**ASSIGNED TASK:**
From the data below, repeat exactly the lines from the line with "O10 0.00220 0.00014 -0.00169" to the line with "O30 0.00109 0.00032 -0.00184", both included.

**SOURCE DATA:**

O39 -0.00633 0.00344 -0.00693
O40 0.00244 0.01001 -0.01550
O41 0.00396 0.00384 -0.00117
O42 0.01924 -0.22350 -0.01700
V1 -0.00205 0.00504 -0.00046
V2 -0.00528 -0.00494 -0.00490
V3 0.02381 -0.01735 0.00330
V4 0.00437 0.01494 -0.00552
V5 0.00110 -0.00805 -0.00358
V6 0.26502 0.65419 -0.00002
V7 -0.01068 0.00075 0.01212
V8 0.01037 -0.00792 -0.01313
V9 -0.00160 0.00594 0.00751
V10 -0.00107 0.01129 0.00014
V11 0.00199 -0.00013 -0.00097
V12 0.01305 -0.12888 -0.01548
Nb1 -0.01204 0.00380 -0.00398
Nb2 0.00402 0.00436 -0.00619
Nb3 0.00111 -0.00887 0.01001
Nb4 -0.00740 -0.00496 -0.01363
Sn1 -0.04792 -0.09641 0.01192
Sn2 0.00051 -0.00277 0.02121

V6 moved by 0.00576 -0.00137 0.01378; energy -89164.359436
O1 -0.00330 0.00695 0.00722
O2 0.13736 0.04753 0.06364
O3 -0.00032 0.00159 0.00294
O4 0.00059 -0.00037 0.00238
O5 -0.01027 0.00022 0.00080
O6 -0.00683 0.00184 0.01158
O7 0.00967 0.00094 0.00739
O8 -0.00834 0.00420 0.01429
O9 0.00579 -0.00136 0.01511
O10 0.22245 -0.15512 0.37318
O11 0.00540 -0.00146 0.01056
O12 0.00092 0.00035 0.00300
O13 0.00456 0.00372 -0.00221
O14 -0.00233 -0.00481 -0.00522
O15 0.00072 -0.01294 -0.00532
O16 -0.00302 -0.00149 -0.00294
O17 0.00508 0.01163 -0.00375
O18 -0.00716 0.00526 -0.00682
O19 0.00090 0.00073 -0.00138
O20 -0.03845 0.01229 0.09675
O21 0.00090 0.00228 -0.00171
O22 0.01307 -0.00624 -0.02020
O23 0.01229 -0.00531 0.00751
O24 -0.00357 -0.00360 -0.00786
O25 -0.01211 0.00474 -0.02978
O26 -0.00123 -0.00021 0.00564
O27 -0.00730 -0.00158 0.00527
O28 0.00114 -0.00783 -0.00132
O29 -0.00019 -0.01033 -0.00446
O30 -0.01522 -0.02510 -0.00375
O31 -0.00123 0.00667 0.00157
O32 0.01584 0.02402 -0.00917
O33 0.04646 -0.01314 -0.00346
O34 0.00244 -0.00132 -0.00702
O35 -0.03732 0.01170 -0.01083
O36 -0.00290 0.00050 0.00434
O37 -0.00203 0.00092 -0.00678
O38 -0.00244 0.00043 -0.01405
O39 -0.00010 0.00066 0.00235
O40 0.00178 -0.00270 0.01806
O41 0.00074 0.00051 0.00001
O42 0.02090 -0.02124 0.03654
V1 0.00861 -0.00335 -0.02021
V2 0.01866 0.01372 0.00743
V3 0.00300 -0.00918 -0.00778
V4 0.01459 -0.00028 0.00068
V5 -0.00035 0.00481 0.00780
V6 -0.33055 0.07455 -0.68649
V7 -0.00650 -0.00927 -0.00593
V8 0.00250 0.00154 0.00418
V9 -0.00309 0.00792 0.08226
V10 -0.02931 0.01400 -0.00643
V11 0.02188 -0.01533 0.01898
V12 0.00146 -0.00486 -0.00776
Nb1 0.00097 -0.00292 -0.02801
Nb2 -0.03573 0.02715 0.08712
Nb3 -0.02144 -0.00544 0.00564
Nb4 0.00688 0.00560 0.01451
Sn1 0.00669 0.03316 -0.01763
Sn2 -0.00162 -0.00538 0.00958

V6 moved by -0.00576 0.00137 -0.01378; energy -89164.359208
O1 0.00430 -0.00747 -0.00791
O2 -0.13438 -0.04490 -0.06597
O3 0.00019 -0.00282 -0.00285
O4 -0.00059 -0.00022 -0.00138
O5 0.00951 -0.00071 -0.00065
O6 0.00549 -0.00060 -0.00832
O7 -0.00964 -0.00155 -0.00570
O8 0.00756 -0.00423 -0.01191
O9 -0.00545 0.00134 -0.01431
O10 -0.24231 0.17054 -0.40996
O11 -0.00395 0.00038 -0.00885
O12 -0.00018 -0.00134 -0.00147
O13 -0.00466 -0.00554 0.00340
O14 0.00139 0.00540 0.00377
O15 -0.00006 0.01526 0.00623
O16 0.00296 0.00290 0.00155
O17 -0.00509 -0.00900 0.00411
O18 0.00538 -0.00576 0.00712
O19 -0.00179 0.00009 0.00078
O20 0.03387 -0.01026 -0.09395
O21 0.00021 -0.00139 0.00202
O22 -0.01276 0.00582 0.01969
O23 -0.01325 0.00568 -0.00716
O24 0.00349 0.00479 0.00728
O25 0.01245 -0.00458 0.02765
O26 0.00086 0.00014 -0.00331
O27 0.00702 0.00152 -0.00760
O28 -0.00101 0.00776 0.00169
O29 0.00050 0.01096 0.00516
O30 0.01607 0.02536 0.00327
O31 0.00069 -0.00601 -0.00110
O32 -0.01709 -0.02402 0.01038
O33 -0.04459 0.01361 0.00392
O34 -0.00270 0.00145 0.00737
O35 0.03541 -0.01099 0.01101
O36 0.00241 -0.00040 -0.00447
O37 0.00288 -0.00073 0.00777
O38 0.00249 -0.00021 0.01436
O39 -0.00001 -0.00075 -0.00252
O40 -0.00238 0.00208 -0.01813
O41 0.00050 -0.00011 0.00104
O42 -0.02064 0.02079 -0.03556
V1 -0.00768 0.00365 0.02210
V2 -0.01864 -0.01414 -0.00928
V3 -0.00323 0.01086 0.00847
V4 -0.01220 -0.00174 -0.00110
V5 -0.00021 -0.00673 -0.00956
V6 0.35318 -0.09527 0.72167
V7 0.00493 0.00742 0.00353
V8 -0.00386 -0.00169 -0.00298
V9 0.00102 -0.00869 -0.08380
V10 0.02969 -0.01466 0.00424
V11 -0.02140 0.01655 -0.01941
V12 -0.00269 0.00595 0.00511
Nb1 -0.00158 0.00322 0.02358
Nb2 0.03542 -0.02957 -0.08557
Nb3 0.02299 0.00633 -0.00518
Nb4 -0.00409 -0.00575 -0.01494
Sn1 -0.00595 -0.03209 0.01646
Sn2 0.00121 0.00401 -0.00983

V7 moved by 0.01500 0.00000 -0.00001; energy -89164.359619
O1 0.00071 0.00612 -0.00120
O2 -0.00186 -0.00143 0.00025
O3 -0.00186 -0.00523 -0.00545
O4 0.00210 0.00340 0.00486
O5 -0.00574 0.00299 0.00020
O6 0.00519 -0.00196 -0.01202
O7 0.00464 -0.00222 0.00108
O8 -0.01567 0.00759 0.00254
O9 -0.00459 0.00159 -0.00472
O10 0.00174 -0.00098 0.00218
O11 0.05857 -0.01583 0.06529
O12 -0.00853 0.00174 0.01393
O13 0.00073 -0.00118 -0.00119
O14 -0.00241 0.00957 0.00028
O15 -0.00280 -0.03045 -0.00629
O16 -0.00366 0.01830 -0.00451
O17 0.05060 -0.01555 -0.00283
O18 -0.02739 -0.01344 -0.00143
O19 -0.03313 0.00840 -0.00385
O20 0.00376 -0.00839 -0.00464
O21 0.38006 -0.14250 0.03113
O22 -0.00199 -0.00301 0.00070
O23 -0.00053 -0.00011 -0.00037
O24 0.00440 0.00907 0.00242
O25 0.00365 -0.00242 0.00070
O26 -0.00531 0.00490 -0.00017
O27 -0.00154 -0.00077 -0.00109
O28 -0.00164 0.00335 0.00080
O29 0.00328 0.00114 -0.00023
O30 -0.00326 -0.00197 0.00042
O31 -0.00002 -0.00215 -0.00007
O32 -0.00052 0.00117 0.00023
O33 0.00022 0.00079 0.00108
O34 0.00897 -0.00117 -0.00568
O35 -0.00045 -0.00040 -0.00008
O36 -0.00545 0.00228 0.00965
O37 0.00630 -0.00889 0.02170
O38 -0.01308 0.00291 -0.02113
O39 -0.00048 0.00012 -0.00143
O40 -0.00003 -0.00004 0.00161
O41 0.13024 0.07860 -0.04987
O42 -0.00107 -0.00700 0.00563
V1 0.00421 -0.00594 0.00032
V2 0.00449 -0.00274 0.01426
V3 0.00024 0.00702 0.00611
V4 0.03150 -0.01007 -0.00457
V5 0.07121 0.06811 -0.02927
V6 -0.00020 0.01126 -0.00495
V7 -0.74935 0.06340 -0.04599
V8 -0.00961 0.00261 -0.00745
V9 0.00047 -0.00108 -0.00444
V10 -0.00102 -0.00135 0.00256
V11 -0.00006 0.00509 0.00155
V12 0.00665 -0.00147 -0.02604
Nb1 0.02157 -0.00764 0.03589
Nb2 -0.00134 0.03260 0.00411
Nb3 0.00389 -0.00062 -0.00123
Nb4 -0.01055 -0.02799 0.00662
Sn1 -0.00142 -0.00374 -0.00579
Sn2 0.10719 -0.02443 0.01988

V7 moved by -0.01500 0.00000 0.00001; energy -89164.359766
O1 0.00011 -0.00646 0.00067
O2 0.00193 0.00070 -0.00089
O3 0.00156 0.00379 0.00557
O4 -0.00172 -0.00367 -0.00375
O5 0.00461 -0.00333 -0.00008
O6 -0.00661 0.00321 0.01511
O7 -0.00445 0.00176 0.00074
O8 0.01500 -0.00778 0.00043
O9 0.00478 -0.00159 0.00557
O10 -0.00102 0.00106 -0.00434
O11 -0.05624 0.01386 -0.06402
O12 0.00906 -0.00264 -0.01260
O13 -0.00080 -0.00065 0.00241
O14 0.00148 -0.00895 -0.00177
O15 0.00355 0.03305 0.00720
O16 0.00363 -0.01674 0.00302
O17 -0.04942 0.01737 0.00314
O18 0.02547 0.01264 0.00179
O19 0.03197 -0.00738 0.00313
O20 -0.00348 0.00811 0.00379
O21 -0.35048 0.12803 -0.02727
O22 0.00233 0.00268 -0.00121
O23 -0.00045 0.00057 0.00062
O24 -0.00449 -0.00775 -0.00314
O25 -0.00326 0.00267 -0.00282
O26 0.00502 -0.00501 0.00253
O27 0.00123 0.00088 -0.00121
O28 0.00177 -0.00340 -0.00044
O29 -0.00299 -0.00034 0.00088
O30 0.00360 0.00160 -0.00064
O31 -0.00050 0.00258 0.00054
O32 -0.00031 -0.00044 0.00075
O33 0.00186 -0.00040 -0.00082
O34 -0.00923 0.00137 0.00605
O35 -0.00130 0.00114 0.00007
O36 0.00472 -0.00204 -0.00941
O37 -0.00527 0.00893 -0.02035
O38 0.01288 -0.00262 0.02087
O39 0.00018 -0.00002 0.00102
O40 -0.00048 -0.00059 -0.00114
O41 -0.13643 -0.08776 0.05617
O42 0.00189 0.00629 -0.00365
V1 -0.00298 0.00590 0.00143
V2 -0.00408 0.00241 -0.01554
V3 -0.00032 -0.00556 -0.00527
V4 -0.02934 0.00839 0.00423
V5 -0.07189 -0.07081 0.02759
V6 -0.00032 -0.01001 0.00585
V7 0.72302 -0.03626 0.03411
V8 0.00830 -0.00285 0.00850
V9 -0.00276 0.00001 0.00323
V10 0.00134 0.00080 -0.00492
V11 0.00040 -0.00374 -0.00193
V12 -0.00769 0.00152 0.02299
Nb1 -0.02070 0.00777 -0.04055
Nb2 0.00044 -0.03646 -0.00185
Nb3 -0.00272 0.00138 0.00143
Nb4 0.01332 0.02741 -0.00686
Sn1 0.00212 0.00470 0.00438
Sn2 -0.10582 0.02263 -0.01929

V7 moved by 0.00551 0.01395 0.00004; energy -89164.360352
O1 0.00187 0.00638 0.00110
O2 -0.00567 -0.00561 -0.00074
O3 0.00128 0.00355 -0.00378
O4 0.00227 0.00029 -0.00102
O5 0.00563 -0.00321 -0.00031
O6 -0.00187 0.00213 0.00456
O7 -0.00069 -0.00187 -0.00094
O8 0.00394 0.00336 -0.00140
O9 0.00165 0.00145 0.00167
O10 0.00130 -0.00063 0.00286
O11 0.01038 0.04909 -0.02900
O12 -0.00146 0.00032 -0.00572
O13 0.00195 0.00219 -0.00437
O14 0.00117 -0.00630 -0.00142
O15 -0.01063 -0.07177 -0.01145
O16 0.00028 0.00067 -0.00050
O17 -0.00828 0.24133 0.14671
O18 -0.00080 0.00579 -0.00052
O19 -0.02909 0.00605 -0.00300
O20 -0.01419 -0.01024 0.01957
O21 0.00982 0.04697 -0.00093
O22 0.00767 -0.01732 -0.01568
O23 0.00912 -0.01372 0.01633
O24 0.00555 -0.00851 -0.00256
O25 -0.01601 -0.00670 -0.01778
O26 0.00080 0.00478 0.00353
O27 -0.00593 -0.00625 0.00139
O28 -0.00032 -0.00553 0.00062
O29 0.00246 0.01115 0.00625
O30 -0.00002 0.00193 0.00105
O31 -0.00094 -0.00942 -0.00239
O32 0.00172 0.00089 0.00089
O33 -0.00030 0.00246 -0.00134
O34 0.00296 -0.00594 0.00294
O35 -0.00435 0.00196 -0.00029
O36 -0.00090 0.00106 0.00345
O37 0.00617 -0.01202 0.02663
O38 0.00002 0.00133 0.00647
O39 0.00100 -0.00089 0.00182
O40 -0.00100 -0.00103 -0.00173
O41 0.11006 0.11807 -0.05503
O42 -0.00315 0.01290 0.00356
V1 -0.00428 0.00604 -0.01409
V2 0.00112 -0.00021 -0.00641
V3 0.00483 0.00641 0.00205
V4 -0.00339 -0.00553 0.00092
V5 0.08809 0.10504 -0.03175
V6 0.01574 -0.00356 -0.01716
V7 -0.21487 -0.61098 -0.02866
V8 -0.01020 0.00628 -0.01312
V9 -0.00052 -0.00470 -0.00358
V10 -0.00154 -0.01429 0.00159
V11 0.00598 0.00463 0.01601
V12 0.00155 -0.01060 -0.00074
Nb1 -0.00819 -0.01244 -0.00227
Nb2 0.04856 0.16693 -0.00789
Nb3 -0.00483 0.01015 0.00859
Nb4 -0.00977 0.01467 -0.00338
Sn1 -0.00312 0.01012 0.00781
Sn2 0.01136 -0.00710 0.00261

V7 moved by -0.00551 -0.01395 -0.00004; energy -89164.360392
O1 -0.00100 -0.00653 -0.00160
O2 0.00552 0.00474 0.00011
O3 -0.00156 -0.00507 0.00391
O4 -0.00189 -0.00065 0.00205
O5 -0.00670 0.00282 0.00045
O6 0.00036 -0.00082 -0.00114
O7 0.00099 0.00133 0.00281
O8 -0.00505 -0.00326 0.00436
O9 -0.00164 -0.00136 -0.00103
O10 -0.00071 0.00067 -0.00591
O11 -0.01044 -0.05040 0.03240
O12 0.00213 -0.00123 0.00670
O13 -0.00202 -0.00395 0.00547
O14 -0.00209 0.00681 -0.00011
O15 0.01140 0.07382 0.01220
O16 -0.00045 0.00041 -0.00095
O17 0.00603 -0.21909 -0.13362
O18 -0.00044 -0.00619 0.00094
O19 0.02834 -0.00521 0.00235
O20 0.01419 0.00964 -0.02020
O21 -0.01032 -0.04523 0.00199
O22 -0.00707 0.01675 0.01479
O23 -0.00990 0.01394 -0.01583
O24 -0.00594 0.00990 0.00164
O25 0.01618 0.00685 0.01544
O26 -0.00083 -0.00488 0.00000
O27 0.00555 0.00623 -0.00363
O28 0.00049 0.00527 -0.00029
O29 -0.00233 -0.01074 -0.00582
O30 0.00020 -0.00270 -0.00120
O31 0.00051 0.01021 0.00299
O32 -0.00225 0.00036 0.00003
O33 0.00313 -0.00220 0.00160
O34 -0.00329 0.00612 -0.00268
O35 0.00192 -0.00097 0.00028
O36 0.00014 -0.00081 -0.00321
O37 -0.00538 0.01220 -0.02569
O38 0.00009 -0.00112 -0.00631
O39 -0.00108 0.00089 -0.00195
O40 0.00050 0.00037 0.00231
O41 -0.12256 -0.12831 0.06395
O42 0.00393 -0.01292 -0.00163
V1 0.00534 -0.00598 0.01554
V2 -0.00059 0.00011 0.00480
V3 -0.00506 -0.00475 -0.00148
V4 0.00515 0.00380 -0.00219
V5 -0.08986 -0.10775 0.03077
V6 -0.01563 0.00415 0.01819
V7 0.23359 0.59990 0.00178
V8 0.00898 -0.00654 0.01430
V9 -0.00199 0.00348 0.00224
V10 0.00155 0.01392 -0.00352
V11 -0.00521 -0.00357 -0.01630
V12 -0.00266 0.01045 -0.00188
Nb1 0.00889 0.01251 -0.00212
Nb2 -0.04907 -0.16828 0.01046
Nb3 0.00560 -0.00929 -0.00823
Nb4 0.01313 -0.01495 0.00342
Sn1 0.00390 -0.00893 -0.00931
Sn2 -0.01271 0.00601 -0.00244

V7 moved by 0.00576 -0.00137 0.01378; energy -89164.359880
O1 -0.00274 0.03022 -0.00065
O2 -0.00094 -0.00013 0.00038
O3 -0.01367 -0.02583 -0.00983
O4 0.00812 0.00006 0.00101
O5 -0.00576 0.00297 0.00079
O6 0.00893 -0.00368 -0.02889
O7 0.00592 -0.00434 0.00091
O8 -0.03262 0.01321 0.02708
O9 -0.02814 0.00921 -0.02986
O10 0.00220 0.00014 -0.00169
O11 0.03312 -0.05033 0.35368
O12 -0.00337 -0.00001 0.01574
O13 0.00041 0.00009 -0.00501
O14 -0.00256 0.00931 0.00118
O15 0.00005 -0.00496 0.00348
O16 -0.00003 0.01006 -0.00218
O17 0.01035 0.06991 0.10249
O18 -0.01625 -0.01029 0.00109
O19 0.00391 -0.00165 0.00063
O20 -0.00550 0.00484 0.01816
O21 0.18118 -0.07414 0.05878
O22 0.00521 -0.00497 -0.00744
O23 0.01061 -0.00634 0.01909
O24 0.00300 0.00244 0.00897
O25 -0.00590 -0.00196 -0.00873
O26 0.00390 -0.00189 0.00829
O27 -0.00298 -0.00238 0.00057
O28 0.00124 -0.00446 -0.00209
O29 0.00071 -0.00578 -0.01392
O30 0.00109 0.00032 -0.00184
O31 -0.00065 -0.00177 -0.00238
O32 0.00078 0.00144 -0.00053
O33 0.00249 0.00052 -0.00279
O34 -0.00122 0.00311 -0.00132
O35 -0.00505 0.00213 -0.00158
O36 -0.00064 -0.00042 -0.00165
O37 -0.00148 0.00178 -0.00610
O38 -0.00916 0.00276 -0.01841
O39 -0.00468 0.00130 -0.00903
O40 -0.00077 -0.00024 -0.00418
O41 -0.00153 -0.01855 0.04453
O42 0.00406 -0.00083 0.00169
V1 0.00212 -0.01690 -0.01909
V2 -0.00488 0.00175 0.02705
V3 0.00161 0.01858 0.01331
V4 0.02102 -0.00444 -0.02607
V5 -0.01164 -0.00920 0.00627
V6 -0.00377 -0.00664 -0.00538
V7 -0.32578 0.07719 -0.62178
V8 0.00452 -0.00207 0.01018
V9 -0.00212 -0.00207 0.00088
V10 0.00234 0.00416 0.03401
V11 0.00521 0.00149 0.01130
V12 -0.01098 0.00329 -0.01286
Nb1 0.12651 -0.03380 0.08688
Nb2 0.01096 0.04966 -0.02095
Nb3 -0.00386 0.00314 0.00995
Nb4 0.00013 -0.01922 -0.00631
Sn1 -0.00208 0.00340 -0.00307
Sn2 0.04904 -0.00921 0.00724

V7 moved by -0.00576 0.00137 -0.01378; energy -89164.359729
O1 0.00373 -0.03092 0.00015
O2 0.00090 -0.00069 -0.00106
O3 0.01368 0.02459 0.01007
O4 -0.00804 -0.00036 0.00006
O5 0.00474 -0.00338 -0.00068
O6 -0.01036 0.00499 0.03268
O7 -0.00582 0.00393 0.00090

**TASK RESULT:**
O10 0.00220 0.00014 -0.00169
O11 0.03312 -0.05033 0.35368
O12 -0.00337 -0.00001 0.01574
O13 0.00041 0.00009 -0.00501
O14 -0.00256 0.00931 0.00118
O15 0.00005 -0.00496 0.00348
O16 -0.00003 0.01006 -0.00218
O17 0.01035 0.06991 0.10249
O18 -0.01625 -0.01029 0.00109
O19 0.00391 -0.00165 0.00063
O20 -0.00550 0.00484 0.01816
O21 0.18118 -0.07414 0.05878
O22 0.00521 -0.00497 -0.00744
O23 0.01061 -0.00634 0.01909
O24 0.00300 0.00244 0.00897
O25 -0.00590 -0.00196 -0.00873
O26 0.00390 -0.00189 0.00829
O27 -0.00298 -0.00238 0.00057
O28 0.00124 -0.00446 -0.00209
O29 0.00071 -0.00578 -0.01392
O30 0.00109 0.00032 -0.00184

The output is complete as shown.